Task requirements
Can you copy the lines from the one that contains "0.464 m_e \\" through the end of the material below, exactly and with nothing else?
※
First-principles data

| Formula | Symmetry | Theory | Softest optical mode frequency at q = 0 (negative if unstable) [cm⁻¹] |
|---|---|---|---|
| Ag2Se2SnTe | Cmc21, no. 36 | PET-OMAD-S (machine-learned potential) | 22.62 |
| Ag4BaZn4 | I4/m, no. 87 | PET-MAD-S 1.6 (machine-learned potential) | 25.05 |
| zinc silicate (Zn2SiO4) | I-42m, no. 121 | rigid-ion Morse (force field) | 190.8 |
| HfTi2C | Cmmm | DFT (PBEsol) | 145.5 |
| Ca5LaN4 | C2/m, no. 12 | PET-OMat-S (machine-learned potential) | 80.14 |
| NbNi8 | I4/mmm, no. 139 | MACE-MPA-0 (machine-learned potential) | 141.1 |
| Cs2F6Fe | P-3m1, no. 164 | DFT (PBEsol) | -211.8 |
| Al2Co3Cu2 | R3m, no. 160 | EAM (force field) | 46.74 |
| C4MoNb2W | P3m1, no. 156 | PET-OMat-S (machine-learned potential) | 101.0 |
| AuLa2Rh2 | P4/mbm, no. 127 | SevenNet-l3i5 (machine-learned potential) | 49.16 |
| AgIn3La2 | P3m1, no. 156 | PET-OMAD-S (machine-learned potential) | 75.69 |
| Sc6SiZn5 | Cmmm, no. 65 | DFT (PBEsol) | 53.82 |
DFT results

Compound & Space group & Case & Functional & Remark & Result \\
\hline
Zn$_3$SiGe$_2$N$_6$ & C2/m & - & PBEsol & doubtful & hole mass (harmonic mean over directions) 0.647 m_e \\
MgZnO$_2$ & Cm & +4.5% strain along [010], no Poisson relaxation & r2SCAN+rVV10 & - & hole mass (harmonic mean over directions) 1.230 m_e \\
WMoO$_4$ & P$\bar{6}$m2 & - & LDA & - & hole mass (harmonic mean over directions) 0.464 m_e \\
Sn$_2$S$_3$Se & P3m1 & under biaxial strain of -1% in the (0001) plane & optB88-vdW & - & hole mass (harmonic mean over directions) 0.590 m_e; energy relative to the unstrained cell 1.991 meV/atom; mean in-plane stress, positive in tension -1.319 GPa \\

Simulation summary

vdW-DF-cx run on TiNi5 intermetallic [Cmmm, orthorhombic] (remark: doubtful: it includes the strain energy of another functional's geometry) finished: E_f = -0.3 eV atom⁻¹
※
Written solution
WMoO$_4$ & P$\bar{6}$m2 & - & LDA & - & hole mass (harmonic mean over directions) 0.464 m_e \\
Sn$_2$S$_3$Se & P3m1 & under biaxial strain of -1% in the (0001) plane & optB88-vdW & - & hole mass (harmonic mean over directions) 0.590 m_e; energy relative to the unstrained cell 1.991 meV/atom; mean in-plane stress, positive in tension -1.319 GPa \\

Simulation summary

vdW-DF-cx run on TiNi5 intermetallic [Cmmm, orthorhombic] (remark: doubtful: it includes the strain energy of another functional's geometry) finished: E_f = -0.3 eV atom⁻¹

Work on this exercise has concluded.